● Exercise requirements
Look at the entries below and restate word for word the lines from the first through the one that has "With HSE03, we".

Supplied entries below:

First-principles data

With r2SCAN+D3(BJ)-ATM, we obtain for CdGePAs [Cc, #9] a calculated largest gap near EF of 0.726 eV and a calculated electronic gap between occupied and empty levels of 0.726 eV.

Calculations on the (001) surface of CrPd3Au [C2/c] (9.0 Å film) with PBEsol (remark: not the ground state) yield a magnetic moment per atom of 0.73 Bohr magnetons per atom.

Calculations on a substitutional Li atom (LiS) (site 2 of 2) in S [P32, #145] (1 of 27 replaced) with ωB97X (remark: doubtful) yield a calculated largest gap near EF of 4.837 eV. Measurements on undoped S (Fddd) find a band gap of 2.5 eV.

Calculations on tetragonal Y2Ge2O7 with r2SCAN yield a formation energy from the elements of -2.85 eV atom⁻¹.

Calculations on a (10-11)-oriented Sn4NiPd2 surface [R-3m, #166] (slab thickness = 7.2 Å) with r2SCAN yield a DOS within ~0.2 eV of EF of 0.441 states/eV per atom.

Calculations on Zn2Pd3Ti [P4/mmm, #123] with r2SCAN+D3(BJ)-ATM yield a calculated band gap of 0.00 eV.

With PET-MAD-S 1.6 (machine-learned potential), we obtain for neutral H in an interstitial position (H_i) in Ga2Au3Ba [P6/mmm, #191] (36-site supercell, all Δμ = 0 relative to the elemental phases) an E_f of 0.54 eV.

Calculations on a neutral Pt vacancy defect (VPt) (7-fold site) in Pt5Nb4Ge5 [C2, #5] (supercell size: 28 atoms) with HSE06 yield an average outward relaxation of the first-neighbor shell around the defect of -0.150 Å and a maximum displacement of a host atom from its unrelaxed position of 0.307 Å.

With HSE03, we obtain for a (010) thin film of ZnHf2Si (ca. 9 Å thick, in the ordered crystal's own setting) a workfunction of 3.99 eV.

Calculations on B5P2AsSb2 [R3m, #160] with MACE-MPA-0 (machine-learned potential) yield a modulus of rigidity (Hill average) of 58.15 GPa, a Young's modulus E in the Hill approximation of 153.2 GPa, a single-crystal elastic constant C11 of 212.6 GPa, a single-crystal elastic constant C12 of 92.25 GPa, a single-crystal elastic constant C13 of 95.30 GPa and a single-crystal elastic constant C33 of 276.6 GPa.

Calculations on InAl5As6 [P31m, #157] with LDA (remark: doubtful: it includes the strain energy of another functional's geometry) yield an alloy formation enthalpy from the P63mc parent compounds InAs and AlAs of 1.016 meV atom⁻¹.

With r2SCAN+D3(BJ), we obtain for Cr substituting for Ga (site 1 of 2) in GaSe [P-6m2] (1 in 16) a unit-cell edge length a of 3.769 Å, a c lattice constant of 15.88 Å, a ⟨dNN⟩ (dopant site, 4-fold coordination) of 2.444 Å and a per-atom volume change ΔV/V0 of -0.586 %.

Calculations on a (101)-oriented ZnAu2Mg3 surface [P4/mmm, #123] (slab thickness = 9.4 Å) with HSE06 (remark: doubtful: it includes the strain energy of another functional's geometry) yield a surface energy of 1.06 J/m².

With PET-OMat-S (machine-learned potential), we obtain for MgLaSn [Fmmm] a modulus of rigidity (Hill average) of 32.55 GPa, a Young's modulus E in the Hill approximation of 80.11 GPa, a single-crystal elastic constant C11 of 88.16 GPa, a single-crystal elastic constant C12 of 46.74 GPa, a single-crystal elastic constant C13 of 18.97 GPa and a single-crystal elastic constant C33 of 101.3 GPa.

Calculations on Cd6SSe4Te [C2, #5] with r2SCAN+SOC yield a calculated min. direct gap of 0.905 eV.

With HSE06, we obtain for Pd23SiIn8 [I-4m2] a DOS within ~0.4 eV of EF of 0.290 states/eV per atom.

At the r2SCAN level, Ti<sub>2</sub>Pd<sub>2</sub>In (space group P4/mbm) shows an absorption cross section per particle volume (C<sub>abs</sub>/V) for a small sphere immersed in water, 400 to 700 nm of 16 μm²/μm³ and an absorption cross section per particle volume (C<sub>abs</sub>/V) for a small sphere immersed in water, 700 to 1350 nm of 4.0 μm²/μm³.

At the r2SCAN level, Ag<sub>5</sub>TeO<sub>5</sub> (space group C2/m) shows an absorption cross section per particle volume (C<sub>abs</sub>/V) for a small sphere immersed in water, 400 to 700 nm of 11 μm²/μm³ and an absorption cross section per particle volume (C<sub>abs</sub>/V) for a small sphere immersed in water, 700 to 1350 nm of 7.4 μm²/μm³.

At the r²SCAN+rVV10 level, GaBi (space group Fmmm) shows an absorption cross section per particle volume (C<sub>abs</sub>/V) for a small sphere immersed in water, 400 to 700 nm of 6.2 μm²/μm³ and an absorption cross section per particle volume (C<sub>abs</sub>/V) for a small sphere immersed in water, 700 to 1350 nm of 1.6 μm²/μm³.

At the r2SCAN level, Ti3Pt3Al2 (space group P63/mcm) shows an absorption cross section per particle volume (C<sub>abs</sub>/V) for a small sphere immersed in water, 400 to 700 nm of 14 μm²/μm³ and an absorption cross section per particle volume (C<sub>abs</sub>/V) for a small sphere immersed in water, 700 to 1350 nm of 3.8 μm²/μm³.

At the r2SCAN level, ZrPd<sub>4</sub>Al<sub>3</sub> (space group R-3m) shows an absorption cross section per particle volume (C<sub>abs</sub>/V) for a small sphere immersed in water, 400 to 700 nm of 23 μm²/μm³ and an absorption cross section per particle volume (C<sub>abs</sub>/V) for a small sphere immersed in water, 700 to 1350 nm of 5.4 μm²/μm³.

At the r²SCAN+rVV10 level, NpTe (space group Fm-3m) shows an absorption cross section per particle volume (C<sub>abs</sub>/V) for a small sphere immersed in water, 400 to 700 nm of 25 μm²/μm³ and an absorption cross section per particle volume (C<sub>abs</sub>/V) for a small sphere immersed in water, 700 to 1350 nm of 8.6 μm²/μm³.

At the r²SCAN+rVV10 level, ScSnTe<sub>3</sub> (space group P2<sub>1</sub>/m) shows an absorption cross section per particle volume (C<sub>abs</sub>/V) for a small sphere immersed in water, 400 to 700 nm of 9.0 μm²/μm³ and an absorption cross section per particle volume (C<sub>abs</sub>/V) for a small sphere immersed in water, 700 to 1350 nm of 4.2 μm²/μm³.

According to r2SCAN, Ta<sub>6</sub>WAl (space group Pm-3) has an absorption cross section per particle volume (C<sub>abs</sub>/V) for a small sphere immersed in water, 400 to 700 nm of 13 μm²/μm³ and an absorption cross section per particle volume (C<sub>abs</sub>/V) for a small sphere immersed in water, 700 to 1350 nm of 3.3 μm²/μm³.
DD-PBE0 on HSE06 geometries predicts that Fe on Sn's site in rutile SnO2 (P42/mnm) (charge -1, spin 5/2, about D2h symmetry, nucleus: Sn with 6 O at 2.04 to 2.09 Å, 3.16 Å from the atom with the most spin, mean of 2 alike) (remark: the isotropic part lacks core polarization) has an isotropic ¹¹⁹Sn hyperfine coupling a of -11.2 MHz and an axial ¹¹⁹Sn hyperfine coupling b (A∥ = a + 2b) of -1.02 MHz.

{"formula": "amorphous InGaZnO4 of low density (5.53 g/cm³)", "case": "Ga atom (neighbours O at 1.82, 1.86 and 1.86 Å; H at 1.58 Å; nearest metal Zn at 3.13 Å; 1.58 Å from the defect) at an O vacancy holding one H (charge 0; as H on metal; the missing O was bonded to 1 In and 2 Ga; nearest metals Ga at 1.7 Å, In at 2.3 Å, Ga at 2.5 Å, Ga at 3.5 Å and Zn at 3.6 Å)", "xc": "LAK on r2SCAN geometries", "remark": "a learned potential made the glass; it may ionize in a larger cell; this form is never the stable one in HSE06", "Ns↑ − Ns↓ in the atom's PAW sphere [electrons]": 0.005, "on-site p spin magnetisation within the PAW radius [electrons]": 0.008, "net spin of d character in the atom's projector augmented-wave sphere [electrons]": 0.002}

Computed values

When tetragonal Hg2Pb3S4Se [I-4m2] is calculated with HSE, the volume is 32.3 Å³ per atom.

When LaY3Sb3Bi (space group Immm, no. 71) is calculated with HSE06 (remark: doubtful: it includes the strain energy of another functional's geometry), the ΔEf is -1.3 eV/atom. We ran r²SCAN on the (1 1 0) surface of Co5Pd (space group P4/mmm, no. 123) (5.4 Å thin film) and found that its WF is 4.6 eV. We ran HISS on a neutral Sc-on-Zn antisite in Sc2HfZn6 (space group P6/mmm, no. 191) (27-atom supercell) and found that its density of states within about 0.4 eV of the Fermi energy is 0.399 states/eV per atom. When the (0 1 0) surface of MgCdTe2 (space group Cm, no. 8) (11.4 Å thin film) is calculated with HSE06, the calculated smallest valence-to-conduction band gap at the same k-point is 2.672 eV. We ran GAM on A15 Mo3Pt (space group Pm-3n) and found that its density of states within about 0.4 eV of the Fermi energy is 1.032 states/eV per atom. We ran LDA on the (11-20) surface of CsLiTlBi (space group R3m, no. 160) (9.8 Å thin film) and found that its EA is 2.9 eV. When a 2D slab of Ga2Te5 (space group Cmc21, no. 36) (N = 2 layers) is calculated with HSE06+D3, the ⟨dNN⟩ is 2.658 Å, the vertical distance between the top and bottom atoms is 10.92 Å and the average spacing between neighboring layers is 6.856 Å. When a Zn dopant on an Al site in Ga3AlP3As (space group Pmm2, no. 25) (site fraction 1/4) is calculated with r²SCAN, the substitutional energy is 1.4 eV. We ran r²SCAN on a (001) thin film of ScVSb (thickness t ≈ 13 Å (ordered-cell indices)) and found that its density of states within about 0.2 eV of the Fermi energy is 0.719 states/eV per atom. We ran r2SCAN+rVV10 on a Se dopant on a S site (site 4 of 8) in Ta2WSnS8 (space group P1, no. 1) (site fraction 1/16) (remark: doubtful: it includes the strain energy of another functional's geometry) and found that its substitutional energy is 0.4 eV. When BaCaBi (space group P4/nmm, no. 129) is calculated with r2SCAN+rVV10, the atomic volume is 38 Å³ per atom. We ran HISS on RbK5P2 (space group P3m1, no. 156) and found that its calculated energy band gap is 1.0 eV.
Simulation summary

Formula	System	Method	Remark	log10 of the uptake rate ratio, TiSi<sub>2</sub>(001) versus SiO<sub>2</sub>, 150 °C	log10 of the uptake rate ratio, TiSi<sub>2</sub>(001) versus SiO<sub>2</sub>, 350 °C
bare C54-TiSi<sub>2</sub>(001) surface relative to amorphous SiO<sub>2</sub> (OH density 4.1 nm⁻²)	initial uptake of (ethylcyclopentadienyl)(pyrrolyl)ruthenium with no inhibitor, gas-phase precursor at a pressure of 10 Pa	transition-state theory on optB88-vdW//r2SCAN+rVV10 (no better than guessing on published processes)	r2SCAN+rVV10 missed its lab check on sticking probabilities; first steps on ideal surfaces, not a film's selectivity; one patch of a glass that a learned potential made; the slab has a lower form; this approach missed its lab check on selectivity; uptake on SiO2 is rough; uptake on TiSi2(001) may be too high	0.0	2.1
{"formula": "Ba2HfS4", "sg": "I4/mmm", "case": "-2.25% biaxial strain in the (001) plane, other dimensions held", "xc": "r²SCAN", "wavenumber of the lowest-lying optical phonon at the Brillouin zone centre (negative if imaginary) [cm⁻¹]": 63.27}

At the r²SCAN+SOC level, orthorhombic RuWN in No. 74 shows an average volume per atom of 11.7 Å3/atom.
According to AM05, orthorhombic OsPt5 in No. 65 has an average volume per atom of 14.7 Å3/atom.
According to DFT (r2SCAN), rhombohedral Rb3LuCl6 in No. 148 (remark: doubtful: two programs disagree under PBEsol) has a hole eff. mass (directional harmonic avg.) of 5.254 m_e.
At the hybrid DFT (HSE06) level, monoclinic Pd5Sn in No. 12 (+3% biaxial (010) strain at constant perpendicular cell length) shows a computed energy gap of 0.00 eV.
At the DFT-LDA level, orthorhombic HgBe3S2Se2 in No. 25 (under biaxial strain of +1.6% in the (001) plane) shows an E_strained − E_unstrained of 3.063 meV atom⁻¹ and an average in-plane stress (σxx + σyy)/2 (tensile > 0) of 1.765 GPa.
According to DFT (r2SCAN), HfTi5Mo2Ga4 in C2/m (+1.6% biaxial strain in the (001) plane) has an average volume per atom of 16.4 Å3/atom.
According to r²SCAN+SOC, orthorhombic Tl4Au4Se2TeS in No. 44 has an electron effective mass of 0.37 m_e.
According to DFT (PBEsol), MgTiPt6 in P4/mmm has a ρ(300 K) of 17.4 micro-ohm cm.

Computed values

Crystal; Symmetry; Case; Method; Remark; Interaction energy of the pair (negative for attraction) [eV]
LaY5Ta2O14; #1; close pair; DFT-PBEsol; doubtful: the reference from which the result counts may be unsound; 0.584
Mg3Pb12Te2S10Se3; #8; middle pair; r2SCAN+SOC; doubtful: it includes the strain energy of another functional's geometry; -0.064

End of Supplied entries.

● Result
First-principles data

With r2SCAN+D3(BJ)-ATM, we obtain for CdGePAs [Cc, #9] a calculated largest gap near EF of 0.726 eV and a calculated electronic gap between occupied and empty levels of 0.726 eV.

Calculations on the (001) surface of CrPd3Au [C2/c] (9.0 Å film) with PBEsol (remark: not the ground state) yield a magnetic moment per atom of 0.73 Bohr magnetons per atom.

Calculations on a substitutional Li atom (LiS) (site 2 of 2) in S [P32, #145] (1 of 27 replaced) with ωB97X (remark: doubtful) yield a calculated largest gap near EF of 4.837 eV. Measurements on undoped S (Fddd) find a band gap of 2.5 eV.

Calculations on tetragonal Y2Ge2O7 with r2SCAN yield a formation energy from the elements of -2.85 eV atom⁻¹.

Calculations on a (10-11)-oriented Sn4NiPd2 surface [R-3m, #166] (slab thickness = 7.2 Å) with r2SCAN yield a DOS within ~0.2 eV of EF of 0.441 states/eV per atom.

Calculations on Zn2Pd3Ti [P4/mmm, #123] with r2SCAN+D3(BJ)-ATM yield a calculated band gap of 0.00 eV.

With PET-MAD-S 1.6 (machine-learned potential), we obtain for neutral H in an interstitial position (H_i) in Ga2Au3Ba [P6/mmm, #191] (36-site supercell, all Δμ = 0 relative to the elemental phases) an E_f of 0.54 eV.

Calculations on a neutral Pt vacancy defect (VPt) (7-fold site) in Pt5Nb4Ge5 [C2, #5] (supercell size: 28 atoms) with HSE06 yield an average outward relaxation of the first-neighbor shell around the defect of -0.150 Å and a maximum displacement of a host atom from its unrelaxed position of 0.307 Å.

With HSE03, we obtain for a (010) thin film of ZnHf2Si (ca. 9 Å thick, in the ordered crystal's own setting) a workfunction of 3.99 eV.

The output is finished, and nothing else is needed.